:: PROBLEM DESCRIPTION ::
What do the lines from the top of the data through the line with "Bulk PbTiO3, strained in its (001) plane, started from a⁻a⁻c⁻" say? Quote them exactly and include both ends.

:: DATASET CONTENT ::
<<<<

Relaxed structures: PbTiO3/NaTa0.5Sb0.5O3 on NaTa0.5Sb0.5O3(001)

Each layer is strained to the substrate's lattice, and an alloy is one ordered cell. In a superlattice, the layers' middles were held while the interfaces relaxed.

Bulk PbTiO3, strained in its (001) plane, started from a⁻a⁻c⁺ tilts (PbTiO3), relaxed in r2SCAN:
{"group": "Pnma", "cell": {"a": 5.458, "b": 8.017, "c": 5.458}, "sites": [["O", "4c", 0, 0.25, 0.0012], ["O", "8d", 0.2288, 0.0005, 0.7288], ["Pb", "4c", 0.0001, 0.75, 0.5001], ["Ti", "4a", 0, 0, 0]]}

Bulk PbTiO3, strained in its (001) plane, started from a⁻a⁻c⁻ tilts (PbTiO3), relaxed in r2SCAN:
{"group": "C2/c", "cell": {"a": 9.701, "b": 5.458, "c": 5.458, "beta": 124.24}, "sites": [["O", "4e", 0, 0.2502, 0.25], ["O", "8f", 0.2499, 0.0261, 0.2238], ["Pb", "4e", 0, 0.2501, 0.75], ["Ti", "4d", 0.25, 0.25, 0.5]]}

Bulk NaTa0.5Sb0.5O3, strained in its (001) plane, started from a⁻a⁻c⁻ tilts (NaTa0.5Sb0.5O3), relaxed in r2SCAN:
{"group": "P-1", "cell": {"a": 5.458, "b": 5.458, "c": 5.461, "alpha": 119.59, "beta": 119.98, "gamma": 90.0}, "sites": [["Na", "2i", 0.2468, 0.7506, 0.5005], ["O", "2i", 0.1868, 0.2504, 0.5006], ["O", "2i", 0.2418, 0.7407, 0.0632], ["O", "2i", 0.3218, 0.2406, 0.0619], ["Sb", "1e", 0.5, 0.5, 0], ["Ta", "1a", 0, 0, 0]]}

A superlattice of the two layers (11 Na, 72 O, 13 Pb, 5 Sb, 6 Ta and 13 Ti atoms), relaxed in r2SCAN:
120
Lattice="5.458 0 0 0 5.458 0 -0.0018 -0.0001 47.3368" pbc="T T T"
Ta 5.452 5.406 0.039
O 3.911 1.203 0.141
Ti 2.682 2.67 0.097
O 4.27 3.906 0.155
Na 5.435 2.593 1.892
O 2.416 2.777 1.938
Na 2.733 5.318 1.886
O 0.342 0.079 1.956
O 3.854 1.119 3.602
O 4.326 3.856 3.598
Ta 2.73 2.721 3.878
Sb 5.447 5.452 3.886
O 1.132 1.578 4.148
O 1.58 4.306 4.142
Na 2.704 0.142 5.803
O 3.122 2.646 5.813
Na 0.019 2.872 5.803
O 5.061 5.368 5.807
O 1.147 1.582 7.448
O 1.586 4.309 7.455
Ta -0.001 0 7.735
Sb 2.728 2.729 7.735
O 3.871 1.149 8.015
O 4.31 3.876 8.021
O 0.391 0.081 9.671
Na 5.436 2.583 9.671
O 2.337 2.81 9.666
Na 2.75 5.312 9.666
O 3.876 1.147 11.316
O 4.315 3.878 11.322
Sb -0.001 0 11.602
Ta 2.728 2.729 11.602
O 1.141 1.58 11.883
O 1.58 4.311 11.889
Na 2.706 0.146 13.539
O 3.119 2.648 13.539
Na 0.02 2.875 13.533
O 5.065 5.377 13.534
O 1.139 1.583 15.178
O 1.588 4.313 15.214
Ta 5.447 0.004 15.466
Sb 2.728 2.726 15.464
O 3.853 1.132 15.721
O 4.318 3.864 15.75
O 0.335 0.115 17.406
Na 5.454 2.606 17.411
O 2.369 2.763 17.391
Na 2.726 5.325 17.388
O 3.845 1.126 19.129
O 4.312 3.877 19.097
Sb -0.001 0.007 19.342
Ta 2.717 2.734 19.34
O 1.598 4.341 19.472
O 1.099 1.622 19.597
O 2.947 2.74 21.299
O 5.24 5.357 21.3
Pb 2.755 0.067 21.494
Na 0.017 2.833 21.494
O 1.252 1.437 23.173
Ti 0.038 0.07 23.307
Ti 2.782 2.801 23.299
O 1.408 4.137 23.252
O 3.963 1.24 23.378
O 4.146 4.006 23.405
Pb 2.812 0.113 25.323
O 2.62 2.662 25.305
Pb 0.084 2.845 25.277
O 0.05 5.441 25.291
Ti 0.045 0.058 27.302
O 1.467 1.221 27.347
O 4.164 1.421 27.272
Ti 2.754 2.788 27.294
O 1.215 3.935 27.316
O 3.976 4.17 27.266
Pb 2.774 0.059 29.306
O 2.728 2.708 29.302
Pb 0.031 2.79 29.296
O 5.422 5.422 29.301
Ti 5.456 0 31.296
O 3.949 1.222 31.297
O 1.22 1.507 31.296
Ti 2.727 2.729 31.296
O 4.234 3.951 31.297
O 1.505 4.236 31.296
O -0.001 0 33.301
Pb 2.727 0 33.301
Pb -0.001 2.729 33.301
O 2.726 2.729 33.301
Ti -0.002 0 35.306
O 1.505 1.222 35.307
O 4.234 1.507 35.306
Ti 2.727 2.729 35.306
O 1.22 3.951 35.307
O 3.949 4.236 35.306
Pb 2.728 0 37.311
O 5.455 0 37.311
O 2.728 2.729 37.311
Pb 5.456 2.729 37.311
O 3.974 1.273 39.334
O 1.21 1.544 39.29
Ti 2.716 2.678 39.336
O 4.22 4.006 39.329
O 1.513 4.28 39.287
Ti 0.003 5.409 39.284
O 0.061 0.055 41.315
Pb 5.455 2.62 41.302
O 2.673 2.798 41.291
Pb 2.71 5.336 41.301
O 4.001 4.23 43.245
O 4.199 1.5 43.252
Ti 5.439 5.401 43.259
O 1.42 1.344 43.372
Ti 2.732 2.667 43.374
O 1.306 4.081 43.371
O 5.325 0.03 45.344
Pb 5.434 2.653 45.269
O 2.867 2.784 45.289
Pb 2.712 5.365 45.274
O 1.187 1.568 47.161
O 1.574 4.281 47.176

>>>>

:: OUTPUT FOR THIS TASK ::
Relaxed structures: PbTiO3/NaTa0.5Sb0.5O3 on NaTa0.5Sb0.5O3(001)

Each layer is strained to the substrate's lattice, and an alloy is one ordered cell. In a superlattice, the layers' middles were held while the interfaces relaxed.

Bulk PbTiO3, strained in its (001) plane, started from a⁻a⁻c⁺ tilts (PbTiO3), relaxed in r2SCAN:
{"group": "Pnma", "cell": {"a": 5.458, "b": 8.017, "c": 5.458}, "sites": [["O", "4c", 0, 0.25, 0.0012], ["O", "8d", 0.2288, 0.0005, 0.7288], ["Pb", "4c", 0.0001, 0.75, 0.5001], ["Ti", "4a", 0, 0, 0]]}

Bulk PbTiO3, strained in its (001) plane, started from a⁻a⁻c⁻ tilts (PbTiO3), relaxed in r2SCAN:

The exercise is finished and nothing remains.